Please output the data below exactly as given, starting at its first line and stopping after the line that contains "Zn 10.055 12.319 0.791".
*** Opening Records shown ***
O 0.513 7.725 6.68
O 8.803 10.621 6.771
Zn 11.421 0.241 6.889
O 8.203 5.255 6.909
Ga 3.758 12.705 6.997
O 9.793 1.153 7.073
Ga 11.232 4.625 7.111
O 10.715 6.407 7.238
O 12.402 11.465 7.165
O 6.954 12.733 7.201
Ga 1.945 8.691 7.373
Ga 4.708 9.835 7.38
Ga 1.283 1.501 7.469
O 3.99 1.594 7.469
Ga 11.777 7.881 7.526
Ga 6.919 4.209 7.677
O 2.004 12.674 7.66
Ga 8.909 6.725 7.774
Ga 8.119 1.261 7.856
O 4.721 11.56 8.069
O 12.489 1.284 8.163
O 2.857 7.31 8.156
O 1.085 5.384 8.333
Ga 4.721 6.928 8.415
Ga 8.7 10.043 8.516
Ga 0.829 11.53 8.475
O 1.872 2.762 8.659
O 5.323 8.663 8.698
O 7.338 2.782 8.825
O 5.984 5.488 8.77
O 9.005 8.292 8.846
O 1.383 9.811 8.802
O 11.531 4.182 8.897
Ga 6.377 12.169 8.913
O 12.003 8.396 9.228
Ga 0.499 3.85 9.348
O 7.136 10.539 9.32
O 8.159 0.245 9.474
Zn 3.469 1.893 9.513
O 9.011 5.826 9.528
O 10.095 10.828 9.547
Ga 2.108 6.275 9.569
O 5.583 0.584 9.955
Ga 12.406 0.971 9.977
O 3.864 6.062 10.069
Ga 10.489 5.016 10.229
O 0.502 12.325 10.169
Ga 6.433 2.194 10.316
O 4.806 3.113 10.27
Ga 5.211 4.872 10.37
Ga 5.886 9.379 10.35
Ga 10.983 9.369 10.355
Ga 9.446 12.34 10.481
Zn 8.54 7.356 10.642
Ga 0.998 9.267 10.565
O 0.055 2.545 10.728
O 10.753 0.774 10.757
O 1.022 4.875 10.873
O 1.498 7.484 10.899
O 3.069 0.52 10.951
O 5.076 10.917 10.989
O 4.527 8.5 11.296
O 9.828 3.745 11.371
O 11.375 6.234 11.369
O 2.131 10.475 11.388
Ga 4.71 12.65 11.429
O 7.264 8.705 11.458
O 12.383 9.71 11.525
O 9.876 8.696 11.665
Ga 1.787 12.282 11.724
O 6.316 5.223 11.795
O 7.297 2.531 11.865
Ga 0.278 6.38 11.896
Ga 10.448 2.18 12.031
O 8.888 11.564 12.052
Zn 8.151 4.444 12.224
Zn 3.558 7.191 12.204
Ga 3.768 9.987 12.168
Ga 0.591 3.465 12.301
Ga 8.51 9.829 12.374
O 8.683 6.468 12.528
O 5.914 0.232 12.824
O 3.675 5.436 12.882
Ga 10.427 7.054 12.873

A periodic cell (Ga60HO102Zn12, charge -1), relaxed in HSE06:
175
Lattice="12.8936 0 0 0 12.8936 0 0 0 12.8936" pbc="T T T"
O 3.679 5.449 0.008
O 3.718 11.714 0.108
O 9.369 1.142 0.16
Ga 7.504 1.205 0.198
O 11.927 2.652 0.229
O 2.096 2.992 0.341
O 1.087 0.005 0.43
Zn 7.257 7.637 0.38
O 12.749 7.624 0.389
Ga 5.418 5.118 0.523
O 0.72 5.223 0.476
O 3.222 8.716 0.559
Ga 12.124 9.428 0.579
Zn 10.055 12.319 0.791
O 11.543 11.161 0.862
Ga 2.484 4.625 1.179
O 7.829 9.42 1.167
O 8.465 4.056 1.279
O 11.024 5.833 1.328
O 10.505 8.441 1.325
Ga 4.784 12.573 1.313
O 5.975 6.691 1.395
Zn 2.117 1.403 1.466
O 0.708 10.054 1.628
O 5.529 3.787 1.677
Ga 0.166 11.894 1.756
Ga 12.773 6.428 1.927
O 7.253 1.422 2.006
Ga 11.924 2.169 2.004
Ga 2.202 9.064 1.995
Ga 9.878 4.707 2.207
O 8.801 11.925 2.21
O 11.545 0.387 2.273
O 3.765 0.856 2.296
Ga 7.132 3.26 2.288
O 1.534 7.433 2.679
O 0.727 2.227 2.804
H 0.573 4.129 2.789
Ga 8.364 10.24 2.772
O 5.52 11.861 2.802
O 10.865 3.326 2.952
Ga 10.282 7.615 3
O 0.255 4.957 3.184
Ga 5.725 6.868 3.165
Ga 2.45 5.835 3.319
O 3.21 9.86 3.275
Ga 7.731 0.12 3.358
Zn 5.07 10.128 3.445
O 9.426 6.004 3.478
O 1.054 12.349 3.466
O 12.02 7.361 3.557
O 6.086 8.569 3.792
O 9.273 8.977 3.795
Ga 10.822 0.012 3.948
Ga 4.622 0.518 3.947
O 4.209 6.069 3.874
O 7.51 3.561 4.042
O 9.265 0.968 4.21
Ga 0.772 1.096 4.295
O 7.65 11.224 4.269
O 6.41 0.776 4.513
Zn 11.867 4.105 4.461
Zn 2.253 11.016 4.457
O 4.474 2.322 4.648
Ga 0.612 7.869 4.568
O 10.879 11.238 4.599
O 6.584 6.208 4.663
Zn 8.278 5.254 4.926
O 0.725 9.708 4.865
O 1.742 6.441 4.975
O 11.985 0.996 5.076
Ga 6.33 2.581 5.126
O 3.674 12.342 5.174
Ga 9.382 2.214 5.575
Ga 4.818 5.508 5.569
Ga 6.501 7.979 5.596
Ga 9.366 9.226 5.624
Ga 12.128 10.454 5.625
O 1.735 1.895 5.716
O 10.304 3.802 5.718
Ga 7.233 11.32 6.026
Ga 3.478 2.771 6.098
O 12.797 4.478 6.137
O 3.133 4.577 6.197
O 8.259 7.864 6.23
O 11.077 9.011 6.223
O 6.09 9.832 6.169
O 5.638 3.988 6.306
O 7.723 2.44 6.382
Ga 1.467 5.417 6.494
O 3.113 9.752 6.549
O 5.11 7.061 6.569
O 0.515 7.741 6.687
O 8.801 10.584 6.768
Zn 11.431 0.251 6.88
O 8.199 5.244 6.915
Ga 3.743 12.693 6.984
O 9.795 1.153 7.075
Ga 11.235 4.628 7.112
O 10.712 6.404 7.24
O 12.393 11.46 7.168
O 6.976 12.715 7.194
Ga 1.945 8.689 7.396
Ga 4.717 9.834 7.395
Ga 1.298 1.491 7.473
O 3.952 1.583 7.46
Ga 11.776 7.878 7.521
Ga 6.909 4.207 7.678
O 1.995 12.658 7.653
Ga 8.123 1.254 7.849
Ga 8.907 6.709 7.781
O 4.732 11.569 8.048
O 12.503 1.273 8.163
O 2.858 7.314 8.178
O 1.112 5.371 8.33
Ga 4.719 6.928 8.426
Ga 8.692 10.033 8.519
Ga 0.816 11.527 8.475
O 1.862 2.749 8.672
O 5.316 8.661 8.715
O 7.333 2.773 8.81
O 5.973 5.481 8.774
O 8.957 8.278 8.838
O 1.353 9.807 8.813
O 11.542 4.195 8.897
Ga 6.38 12.17 8.902
O 11.968 8.386 9.222
Ga 0.502 3.853 9.35
O 7.13 10.541 9.313
O 8.167 0.242 9.466
Zn 3.469 1.902 9.52
O 9.023 5.825 9.534
Ga 2.11 6.271 9.578
O 10.083 10.816 9.55
O 5.6 0.578 9.958
Ga 12.411 0.978 9.974
O 3.864 6.061 10.08
Ga 10.493 5.013 10.232
O 0.512 12.336 10.166
Ga 6.438 2.193 10.305
O 4.817 3.114 10.262
Ga 5.21 4.872 10.377
Ga 5.892 9.385 10.359
Ga 10.987 9.372 10.359
Ga 9.448 12.339 10.476
Zn 8.546 7.361 10.646
Ga 1.007 9.271 10.579
O 10.759 0.771 10.749
O 0.049 2.551 10.728
O 1.014 4.88 10.871
O 1.486 7.482 10.896
O 3.085 0.52 10.956
O 5.064 10.919 10.97
O 4.554 8.507 11.329
O 9.833 3.741 11.367
O 11.371 6.228 11.38
O 2.138 10.482 11.386
Ga 4.723 12.647 11.427
O 7.272 8.721 11.467
O 12.386 9.705 11.523
O 9.882 8.698 11.666
Ga 1.797 12.289 11.713
O 6.309 5.214 11.804
O 7.296 2.529 11.854
Ga 0.27 6.384 11.899
Ga 10.453 2.176 12.021
O 8.904 11.556 12.046
Zn 8.154 4.442 12.228
Zn 3.562 7.202 12.218
Ga 3.771 9.993 12.168
Ga 0.586 3.471 12.299
Ga 8.521 9.829 12.379
O 8.681 6.48 12.532
O 5.924 0.231 12.823
Ga 10.425 7.057 12.875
*** Closing Records shown ***
● **Response box**:
O 0.513 7.725 6.68
O 8.803 10.621 6.771
Zn 11.421 0.241 6.889
O 8.203 5.255 6.909
Ga 3.758 12.705 6.997
O 9.793 1.153 7.073
Ga 11.232 4.625 7.111
O 10.715 6.407 7.238
O 12.402 11.465 7.165
O 6.954 12.733 7.201
Ga 1.945 8.691 7.373
Ga 4.708 9.835 7.38
Ga 1.283 1.501 7.469
O 3.99 1.594 7.469
Ga 11.777 7.881 7.526
Ga 6.919 4.209 7.677
O 2.004 12.674 7.66
Ga 8.909 6.725 7.774
Ga 8.119 1.261 7.856
O 4.721 11.56 8.069
O 12.489 1.284 8.163
O 2.857 7.31 8.156
O 1.085 5.384 8.333
Ga 4.721 6.928 8.415
Ga 8.7 10.043 8.516
Ga 0.829 11.53 8.475
O 1.872 2.762 8.659
O 5.323 8.663 8.698
O 7.338 2.782 8.825
O 5.984 5.488 8.77
O 9.005 8.292 8.846
O 1.383 9.811 8.802
O 11.531 4.182 8.897
Ga 6.377 12.169 8.913
O 12.003 8.396 9.228
Ga 0.499 3.85 9.348
O 7.136 10.539 9.32
O 8.159 0.245 9.474
Zn 3.469 1.893 9.513
O 9.011 5.826 9.528
O 10.095 10.828 9.547
Ga 2.108 6.275 9.569
O 5.583 0.584 9.955
Ga 12.406 0.971 9.977
O 3.864 6.062 10.069
Ga 10.489 5.016 10.229
O 0.502 12.325 10.169
Ga 6.433 2.194 10.316
O 4.806 3.113 10.27
Ga 5.211 4.872 10.37
Ga 5.886 9.379 10.35
Ga 10.983 9.369 10.355
Ga 9.446 12.34 10.481
Zn 8.54 7.356 10.642
Ga 0.998 9.267 10.565
O 0.055 2.545 10.728
O 10.753 0.774 10.757
O 1.022 4.875 10.873
O 1.498 7.484 10.899
O 3.069 0.52 10.951
O 5.076 10.917 10.989
O 4.527 8.5 11.296
O 9.828 3.745 11.371
O 11.375 6.234 11.369
O 2.131 10.475 11.388
Ga 4.71 12.65 11.429
O 7.264 8.705 11.458
O 12.383 9.71 11.525
O 9.876 8.696 11.665
Ga 1.787 12.282 11.724
O 6.316 5.223 11.795
O 7.297 2.531 11.865
Ga 0.278 6.38 11.896
Ga 10.448 2.18 12.031
O 8.888 11.564 12.052
Zn 8.151 4.444 12.224
Zn 3.558 7.191 12.204
Ga 3.768 9.987 12.168
Ga 0.591 3.465 12.301
Ga 8.51 9.829 12.374
O 8.683 6.468 12.528
O 5.914 0.232 12.824
O 3.675 5.436 12.882
Ga 10.427 7.054 12.873

A periodic cell (Ga60HO102Zn12, charge -1), relaxed in HSE06:
175
Lattice="12.8936 0 0 0 12.8936 0 0 0 12.8936" pbc="T T T"
O 3.679 5.449 0.008
O 3.718 11.714 0.108
O 9.369 1.142 0.16
Ga 7.504 1.205 0.198
O 11.927 2.652 0.229
O 2.096 2.992 0.341
O 1.087 0.005 0.43
Zn 7.257 7.637 0.38
O 12.749 7.624 0.389
Ga 5.418 5.118 0.523
O 0.72 5.223 0.476
O 3.222 8.716 0.559
Ga 12.124 9.428 0.579
Zn 10.055 12.319 0.791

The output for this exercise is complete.